→ **Task objective**
A line below contains "Mg2SiO4 (Pnma), interstitial", and a later one contains "ZnTiO3 (zinc metatitanate)". Repeat both, with every line between them, exactly.
··· Records shown
CdSiN2 (Pna2_1), Ag substitutional on Si (Ag_Si) / an ML model of the study of a defect (r²SCAN, against HSE06's band edges) (remark: further charges may be stable) / ΔHf of the defect at EF = E_VBM + Eg/2 in its most favorable growth limit 6.69 eV
PrBiO3 (Pnma), Pr vacancy, in the growth that favours it most / ML-r²SCAN with HSE06 band edges (remark: further charges may be stable) / formation energy (EF = Eg/2) 0.26 eV
RbPt2S3 (R-3m), P substitutional on S (P_S), under the most favorable growth conditions for the defect / ML-r²SCAN with HSE06 band edges (remark: further charges may be stable) / formation energy (EF = Eg/2) 1.29 eV
HgZn3Te4 (I-42m), H interstitial defect (H_i) / an ML model of the study of a defect (r²SCAN, against HSE06's band edges) (remark: further charges may be stable) / ΔHf of the defect at EF = E_VBM + Eg/2 in its most favorable growth limit 1.99 eV
Ba2AuAs (P2_1/m), Ca substitutional on Au (Ca_Au) / an ML model of the study of a defect (r²SCAN+rVV10, against HSE06's band edges) (remark: further charges may be stable) / ΔHf of the defect at EF = E_VBM + Eg/2 in its most favorable growth limit 1.45 eV
Mg2SiO4 (Pnma), interstitial Cl / an ML model of the study of a defect (r²SCAN, against HSE06's band edges) (remark: further charges may be stable) / ΔHf of the defect at EF = E_VBM + Eg/2 in its most favorable growth limit 5.37 eV
RbLaHgS3 (Cmcm), K on Rb's site, in the growth that favours it most / ML-r²SCAN+rVV10 with HSE06 band edges (remark: further charges may be stable) / formation energy (EF = Eg/2) 0.10 eV
ZnTiO3 (zinc metatitanate) (R-3), H interstitial defect (H_i), under the most favorable growth conditions for the defect / ML-r²SCAN with HSE06 band edges (remark: further charges may be stable) / formation energy (EF = Eg/2) 0.40 eV
Zn4TeSe3 (P-43m), N substitutional on Te (N_Te), under the most favorable growth conditions for the defect / ML-r²SCAN+rVV10 with HSE06 band edges (remark: further charges may be stable) / formation energy (EF = Eg/2) 1.38 eV
MgZn3S4 (P-43m), Cu on Zn's site, in the growth that favours it most / ML-r²SCAN with HSE06 band edges (remark: further charges may be stable) / formation energy (EF = Eg/2) 0.21 eV
Zn2SnSiAs4 (I-4), antisite Si on the Sn sublattice (Si_Sn), under the most favorable growth conditions for the defect / ML-r²SCAN with HSE06 band edges (remark: further charges may be stable) / formation energy (EF = Eg/2) 0.04 eV
AgIn2PSe2 (I-4m2), W substitutional on In (W_In), under the most favorable growth conditions for the defect / ML-r²SCAN+rVV10 with HSE06 band edges (remark: further charges may be stable) / formation energy (EF = Eg/2) 2.80 eV
LuSi3N5 (P2_12_12_1), N-site vacancy (V_N), under the most favorable growth conditions for the defect / ML-r²SCAN with HSE06 band edges (remark: further charges may be stable) / formation energy (EF = Eg/2) 1.84 eV
KBePO4 (potassium beryllium phosphate) (Pna2_1), Pd substitutional on Be (Pd_Be), under the most favorable growth conditions for the defect / ML-r²SCAN with HSE06 band edges (remark: further charges may be stable) / formation energy (EF = Eg/2) 1.95 eV
Mg6Se5S (C2/m), N substitutional on S (N_S), under the most favorable growth conditions for the defect / ML-r²SCAN with HSE06 band edges (remark: further charges may be stable) / formation energy (EF = Eg/2) 1.08 eV
NiO2 (nickel dioxide) (P-3m1), Ti substitutional on Ni (Ti_Ni) / an ML model of the study of a defect (r²SCAN+rVV10, against HSE06's band edges) (remark: further charges may be stable) / ΔHf of the defect at EF = E_VBM + Eg/2 in its most favorable growth limit 1.31 eV
Mg3Sb2 (I-42d), Ir on Sb's site / an ML model of the study of a defect (r²SCAN, against HSE06's band edges, with one trapped carrier's self-interaction removed) (remark: further charges may be stable) / ΔHf of the defect at EF = E_VBM + Eg/2 in its most favorable growth limit 2.43 eV
Zn7BeTeSe7 (P1), F on Se's site, in the growth that favours it most / ML-r²SCAN with HSE06 band edges (remark: further charges may be stable) / formation energy (EF = Eg/2) 1.90 eV
YS2 (yttrium disulfide) (Pnma), Mg substitutional on Y (Mg_Y) / an ML model of the study of a defect (r²SCAN+rVV10, against HSE06's band edges, with one trapped carrier's self-interaction removed) (remark: further charges may be stable) / ΔHf of the defect at EF = E_VBM + Eg/2 in its most favorable growth limit 0.92 eV
double perovskite Sr2DyNbO6, Mg substitutional on Dy (Mg_Dy), under the most favorable growth conditions for the defect / ML-r²SCAN with HSE06 band edges (remark: further charges may be stable) / formation energy (EF = Eg/2) -0.07 eV
Sr2Si (Pnma), Al on Si's site, in the growth that favours it most / ML-r²SCAN with HSE06 band edges (remark: further charges may be stable) / formation energy (EF = Eg/2) 0.52 eV
BaAl2Te4 (P4/nbm), Ba interstitial (Ba_i), under the most favorable growth conditions for the defect / ML-r²SCAN with HSE06 band edges (remark: further charges may be stable) / formation energy (EF = Eg/2) 1.96 eV
rhodium sesquioxide(II), Se interstitial defect (Se_i), under the most favorable growth conditions for the defect / ML-r²SCAN with HSE06 band edges (remark: further charges may be stable) / formation energy (EF = Eg/2) 7.17 eV
CdIn2S4 (cadmium indium sulfide) (Imma), Mn substitutional on In (Mn_In), under the most favorable growth conditions for the defect / ML-r²SCAN+rVV10 with HSE06 band edges (remark: further charges may be stable) / formation energy (EF = Eg/2) 0.32 eV
Sr2(O2)F2 (C2/m), K substitutional on Sr (K_Sr) / an ML model of the study of a defect (r²SCAN+rVV10, against HSE06's band edges, with one trapped carrier's self-interaction removed) (remark: further charges may be stable) / ΔHf of the defect at EF = E_VBM + Eg/2 in its most favorable growth limit -0.63 eV
ZrGeO4 (zirconium germanate) (Cmmm), Mn substitutional on Zr (Mn_Zr), under the most favorable growth conditions for the defect / ML-r²SCAN with HSE06 band edges (remark: further charges may be stable) / formation energy (EF = Eg/2) 0.35 eV
Mo2O4(P2O7) (Pnma), F substitutional on O (F_O), under the most favorable growth conditions for the defect / ML-r²SCAN with HSE06 band edges (remark: further charges may be stable) / formation energy (EF = Eg/2) -0.26 eV
Na3InAs2 (P2_1/c), Mg substitutional on In (Mg_In), under the most favorable growth conditions for the defect / ML-r²SCAN+rVV10 with HSE06 band edges (remark: further charges may be stable) / formation energy (EF = Eg/2) 0.37 eV
SrSnO3 (strontium stannate) (Pm-3m), Sr-site vacancy (V_Sr), under the most favorable growth conditions for the defect / ML-r²SCAN with HSE06 band edges (remark: further charges may be stable) / formation energy (EF = Eg/2) 2.57 eV
SrZnPF (P4/nmm), Li substitutional on Sr (Li_Sr), under the most favorable growth conditions for the defect / ML-r²SCAN with HSE06 band edges (remark: further charges may be stable) / formation energy (EF = Eg/2) 0.73 eV
Al2V3Ag3B4O18 (R-3), Co substitutional on B (Co_B), under the most favorable growth conditions for the defect / ML-r²SCAN with HSE06 band edges (remark: further charges may be stable) / formation energy (EF = Eg/2) 1.45 eV
Zn3CdAg6Sb2O12 (C2/m), Pt substitutional on Zn (Pt_Zn), under the most favorable growth conditions for the defect / ML-r²SCAN with HSE06 band edges (remark: further charges may be stable) / formation energy (EF = Eg/2) 1.01 eV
······
→ **Result of the task**
Mg2SiO4 (Pnma), interstitial Cl / an ML model of the study of a defect (r²SCAN, against HSE06's band edges) (remark: further charges may be stable) / ΔHf of the defect at EF = E_VBM + Eg/2 in its most favorable growth limit 5.37 eV
RbLaHgS3 (Cmcm), K on Rb's site, in the growth that favours it most / ML-r²SCAN+rVV10 with HSE06 band edges (remark: further charges may be stable) / formation energy (EF = Eg/2) 0.10 eV
ZnTiO3 (zinc metatitanate) (R-3), H interstitial defect (H_i), under the most favorable growth conditions for the defect / ML-r²SCAN with HSE06 band edges (remark: further charges may be stable) / formation energy (EF = Eg/2) 0.40 eV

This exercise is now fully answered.